• [WHAT THE TASK REQUIRES]:
Needed from the data below: all lines that contain the word "which".

• [Saved entries]:
Simulation summary

one Pd adatom on unpassivated Si(100) with buckled Si–Si dimers in a p(2×2) arrangement by transition-state theory on rev-vdW-DF2 with r²SCAN+rVV10's prefactor (remark: the same calculation in r2SCAN+rVV10 missed its lab check on barriers) -> rate per path of hopping in the second easiest direction (25 °C) 2000 s⁻¹, rate per path of hopping in the second easiest direction (100 °C) 130000 s⁻¹, rate per path of hopping in the second easiest direction (250 °C) 1.4e+07 s⁻¹, rate per path of hopping in the second easiest direction (400 °C) 1.9e+08 s⁻¹
Mo(NH3)F5*-to-Mo(NH2)(HF)F4* conversion on Mo/N-terminated beta-Mo2N(001) by optB88-vdW//rev-vdW-DF2 (remark: the same calculation in rev-vdW-DF2 missed its lab check; a reactant or product has no intact minimum; further bonds break past the saddle) -> activation barrier from the adsorbed reactant 0.67 eV
Si2H6* → 2 SiH3* on Co/Si-terminated CoSi2(110) by harmonic transition-state theory on optB88-vdW//rev-vdW-DF2 (remark: the same calculation in rev-vdW-DF2 missed its lab check on barriers; it probably has a faster way to split; no saddle was found on the path; a reactant or product has no intact minimum) -> log10 of the backward rate constant in s⁻¹ (300 °C, per site at unit coverages) 1.5
amorphous TiO2 with 4.1 OH per nm², reaction O-H* + HfCl4 → O-HfCl3* + HCl, 1.46 nm² cell by rev-vdW-DF2//r²SCAN+rVV10 (remark: not checked against measurements; one patch of a glass that a learned potential made) -> reaction energy (from the separated reactants to the adsorbed products) -1.36 eV, reaction energy (from the separated reactants to the separated products) -0.93 eV, desorption energy of the gaseous product 0.43 eV
SiBr2Cl2 adsorbed on Si-terminated Mo5Si3(110) by rev-vdW-DF2 (remark: this method missed its lab check on binding energies) -> harmonic free energy of adsorption at 10 Pa (200 °C) 0.83 eV, harmonic free energy of adsorption at 10 Pa (300 °C) 1.09 eV, harmonic free energy of adsorption at 10 Pa (400 °C) 1.34 eV
bare (001) surface of the monoclinic polymorph of WO3, ordered monolayer of the thiol C11H22S (R-SH → RS* + H*, R = undec-10-enyl, H* on a surface anion) by BEEF-vdW on rev-vdW-DF2 geometries (remark: not checked against measurements; a small difference, which magnifies errors; at one density or more, protons moved, so the layer isn't quite the equation's product) -> reaction energy per added molecule (on going from 1.84 to 3.69 per nm², negative if favourable) -1.2 eV
h-BN [P63/mmc], vacancy of B next to a vacancy of N, at the measured lattice, charge -1, spin 1/2, about C2v symmetry, nucleus: B with 3 N at 1.44 to 1.47 Å, 2.87 Å from the atom with the most spin, mean of 2 alike by PBEsol on HSE06 geometries -> isotropic ¹¹B hyperfine coupling a -1.07 MHz, axial ¹¹B hyperfine coupling b (A∥ = a + 2b) 0.69 MHz, quadrupole coupling eQVzz/h of ¹¹B 3.35 MHz, net spin on the atom (in its Voronoi cell) -0.002 electrons
bare Ru(0001), inhibitor layer of chlorotrimethylsilane (bound by SiMe3Cl → SiC3H8Cl* + ½ H2), 1.57 nm² cell by rev-vdW-DF2//r²SCAN+rVV10 (remark: r2SCAN+rVV10 missed its lab check on layers' densities and losses; a denser layer of further products may form; a molecule has in effect broken; another form might fill its gaps) -> saturation coverage (until sites run out or further molecules gain over 0.7 eV less than the first) 1.9 molecules per nm²
O at an interstitial site in amorphous In-Zn oxide (In:Zn = 1:1 at. ratio), at a site where it rests at charge 0 as a peroxide ion, with O bonded to Zn at 2.04 Å, In at 2.21 Å, Zn at 2.27 Å, and O bonded to Zn at 2.07 Å, In at 2.17 Å, Zn at 2.28 Å by HISS (remark: a learned potential made the glass; not checked against measurements, and a related check on crystals missed; a single hole may be bound too weakly; one site in one model) -> effective correlation energy U -0.30 eV
C [Fd-3m], Mg on C's site, charge 0, spin 1, about C3v symmetry, nucleus: C with 4 C at 1.53 to 1.55 Å, 2.3 Å from the atom with the most spin, mean of 9 alike by hybrid DFT (HSE06) -> isotropic ¹³C hyperfine coupling a 13.2 MHz, axial ¹³C hyperfine coupling b (A∥ = a + 2b) 2.48 MHz, net spin on the atom (in its Voronoi cell) 0.036 electrons, net s spin on the atom (in its PAW sphere) 0.004 electrons, net p spin on the atom (in its PAW sphere) 0.024 electrons
Pt(111) clean surface, reaction RuO4 → RuO3* + O* (dissociative adsorption), surface supercell of 1.07 nm² by r²SCAN+rVV10 (remark: a structure isn't fully relaxed; its electronic state is in doubt) -> zero-point correction to the adsorption energy before reaction -0.01 eV
dissociative electron attachment to gas-phase WF(NH2) yielding F⁻ and W(NH2) by PBE0-D3(BJ)//ωB97X-D3(BJ) (remark: not checked against measurements; a ground state's spin is unsure) -> thermochemical threshold energy at 0 K 2.74 eV
one Mo atom on free-standing monolayer 1H-MoS2 with Nb in place of one Mo, where it lands by r²SCAN+rVV10 (remark: this method missed its lab check) -> distance from the sheet's mid-plane 3.07 Å
the transition state of the gas-phase ligand exchange MoH2Cp2 + Al(C2H5)3 → MoH(C2H5)Cp2 + AlH(C2H5)2, singlet path by ωB97X-D3(BJ) -> Al-H distance (forming bond) 1.62 Å, Al-H Mayer bond order (forming bond) 0.70
splitting of chemisorbed CH3CH2CH3 into adsorbed CH3CH2CH2 and a hydrogen adatom on Al-terminated Al3Ti(110) by RPBE//rev-vdW-DF2 -> energy of the transition state relative to the gas-phase reactant 2.01 eV
gas-phase dissociative electron attachment e⁻ + SiF4(NMe3) → SiF4⁻ + NMe3 by PBE0-D3(BJ)//ωB97X-D3(BJ) (remark: not checked against measurements) -> thermochemical threshold energy at 0 K 0.70 eV
AlN, O-Ga pair (O(N)–Ga(Al)), charge +1, atom: Ga with 3 N at 1.90 to 1.91 Å and 1 O at 2.09 Å, part of the defect by r²SCAN ΔSCF (remark: such values missed their lab check, which had only other elements) -> core-level Ga 2p binding-energy shift (relative to Ga on Al's site at charge 0) 1.18 eV, initial-state part of the Ga 2p shift (relative to Ga on Al's site at charge 0) 1.11 eV, final-state (screening) part of the Ga 2p shift (relative to Ga on Al's site at charge 0) 0.07 eV
amorphous In-Zn oxide (In:Zn = 5:1), In atom (bonded to 6 O; 1.99 Å from the defect) at an O vacancy (charge +2; the missing O was bonded to 3 In; nearest metals In at 2.0 Å, In at 2.3 Å, In at 2.7 Å, In at 3.2 Å and In at 3.3 Å) by DFT (r2SCAN) (remark: not checked against measurements; a learned potential made the glass; without the cell's charged background, about 0.2 eV higher per unit of positive charge; with the core hole its sign may differ) -> initial-state In 1s binding-energy shift (relative to its element's mean in the defect-free film) 0.53 eV, initial-state In 1s binding-energy shift (relative to the same atom without the defect) 0.50 eV
clean TiN(100), MoO2Cl2 adsorbed on a full inhibitor layer of bis(dimethylamino)dimethylsilane (bound by SiMe2(NMe2)2 → SiC4H12N* + C2H6N*; 1.1 per nm²), at a gas pressure of 10 Pa, in a 1.78 nm² simulation cell by transition-state theory on rev-vdW-DF2//r²SCAN+rVV10 (remark: not checked against measurements; with estimated vibrations) -> log10 of the equilibrium fractional coverage by the intact molecule, ignoring reactions (400 °C) 0.0
the gas-phase ion-pair formation e⁻ + Pt(cod) → Pt⁻ + cod⁺ + e⁻, cod: 1,5-cyclooctadiene by r²SCAN-D4//ωB97X-D3(BJ) (remark: not checked against measurements) -> thermochemical threshold energy at 0 K 8.97 eV
amorphous multicomponent oxide with In, Ga and Zn cations in a mole ratio of 2:1:1, O atom (bonded to 2 In and 1 Zn; 2.59 Å from the defect) at an O vacancy holding one H (charge +1; as H on metal; the missing O was bonded to 3 In and 1 Zn; nearest metals Zn at 1.9 Å, In at 2.2 Å, In at 2.4 Å, In at 2.6 Å and In at 3.5 Å) by DFT (r2SCAN) (remark: such values missed their lab check; a learned potential made the glass) -> quadrupole coupling C_Q of ¹⁷O 4.84 MHz, field-gradient asymmetry η 0.17
SiH2(NEt2)2 adsorbed on a free monolayer of MoS2, with one top S in 16 missing, coverage 0.72 per nm², intact by r²SCAN+rVV10 (remark: the gap nearly closes, so it's sensitive to the cell and method) -> net Bader charge on the adsorbate 0.04 e, vacuum level shift on adsorption 0.02 eV
SiBr3N(CH3)2* → N(CH3)2* + SiBr3* on Si-terminated C54-TiSi2(111) by optB88-vdW//rev-vdW-DF2 (remark: not checked against measurements) -> reaction energy (each species adsorbed separately) -0.60 eV
three-coordinated Si defect (2 × Si, 1 × O neighbors) near the interface of Si(001) with a SiO2/HfO2 stack, SiO2 next to the Si, 0.5 Å into the Si from interface 4, the lower (001) face of Si against SiO2, total charge 0, reaction: Si-H + H2S → Si-SH + H2 by RPBE (remark: one path at one site in one model; the products have a lower arrangement; not checked against measurements) -> energy of the final state relative to the neutral passivated site alone and H2S in the gas 0.79 eV
the reaction SiH3CH3* → CH3* + SiH3* on Si-terminated TiSi(210) (axes b < c < a) by harmonic transition-state theory on RPBE//rev-vdW-DF2 -> log10 of the forward rate constant in s⁻¹ (200 °C) -1.4, log10 of the forward rate constant in s⁻¹ (300 °C) 1.1, log10 of the forward rate constant in s⁻¹ (400 °C) 2.8, log10 of the backward rate constant in s⁻¹ (300 °C, per site at unit coverages) 6.9, log10 of the reaction probability per collision from the gas (300 °C) -12.7
atomic O adsorbate on the Al(111) slab, oxygen in the energetically favored site, area density 2.0 nm⁻² by BEEF-vdW on rescaled rev-vdW-DF2 geometries (remark: the same calculation in rev-vdW-DF2 missed its lab check on pure metals) -> adsorption energy (O taken from gaseous H2O minus H2, negative if exothermic) -1.96 eV
a shorted capacitor of polar (Pca21) HfO2 (001) between O-ended RuO2(100) electrodes, 8 cation planes thick, rutile RuO2 strained to fit the film, abrupt single-domain model, polarization counted from cubic fluorite by PBEsol on r²SCAN+rVV10 geometries (remark: not checked against measurements; an electrode reconstructed; sensitive to spin) -> out-of-plane electric field in the film (negative if it opposes the polarization) -8.8 MV/cm
CH2 adsorbed at the bare (0001) face of α-Al2O3, molecularly adsorbed at 0.73 per nm² by RPBE-D3//r²SCAN+rVV10 (remark: not checked against measurements) -> adsorption energy (negative if bound) -2.88 eV
SiO2 on Si(001) under 1.5% biaxial tension, Si dangling bond (backed by three Si, a model of the Pb1 centre) near the interface, z = 1.1 Å into Si, with z = 0 at interface 1 by hybrid DFT (HSE06) (remark: one site in one model) -> net spin moment (charge state +1) 0.00 μB, length of the Si atom's shortest bond, to Si (charge state +1) 2.284 Å, intrinsic atomic orbital (IAO) charge of the Si atom (charge state +1) 0.14 e
gas-phase dissociation C2F5CH=CH2⁺ → CF3CF2CHCH + H⁺, parent molecule: 3,3,4,4,4-pentafluoro-1-butene by ωB97M-V//ωB97X-D3(BJ) (remark: not checked against measurements) -> dissociation energy at 0 K 7.43 eV
alpha-quartz SiO2 [P3_221], P-on-O substitution (P(O)), energetically preferred configuration in each charge state by DD-r²SCAN (remark: the spin is unsure; the supercell may bias an open shell's anisotropy; not checked against measurements) -> lowest principal value of the elastic dipole (positive if it expands the crystal) (charge +1, Fermi level at the valence band top) -1.0 eV, middle principal value of the elastic dipole (positive if it expands the crystal) (charge +1, Fermi level at the valence band top) 2.8 eV, highest principal value of the elastic dipole (positive if it expands the crystal) (charge +1, Fermi level at the valence band top) 12.8 eV
GaN (wurtzite), Mg content 25% and Mo content 8.33% of cation sites, fully relaxed Ga32Mg12Mo4N48 supercell, one special quasi-random structure by r²SCAN+rVV10 -> effective coordination number of N 3.7, mean bond length of N 1.957 Å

• [ANSWER SECTION]:
bare (001) surface of the monoclinic polymorph of WO3, ordered monolayer of the thiol C11H22S (R-SH → RS* + H*, R = undec-10-enyl, H* on a surface anion) by BEEF-vdW on rev-vdW-DF2 geometries (remark: not checked against measurements; a small difference, which magnifies errors; at one density or more, protons moved, so the layer isn't quite the equation's product) -> reaction energy per added molecule (on going from 1.84 to 3.69 per nm², negative if favourable) -1.2 eV
AlN, O-Ga pair (O(N)–Ga(Al)), charge +1, atom: Ga with 3 N at 1.90 to 1.91 Å and 1 O at 2.09 Å, part of the defect by r²SCAN ΔSCF (remark: such values missed their lab check, which had only other elements) -> core-level Ga 2p binding-energy shift (relative to Ga on Al's site at charge 0) 1.18 eV, initial-state part of the Ga 2p shift (relative to Ga on Al's site at charge 0) 1.11 eV, final-state (screening) part of the Ga 2p shift (relative to Ga on Al's site at charge 0) 0.07 eV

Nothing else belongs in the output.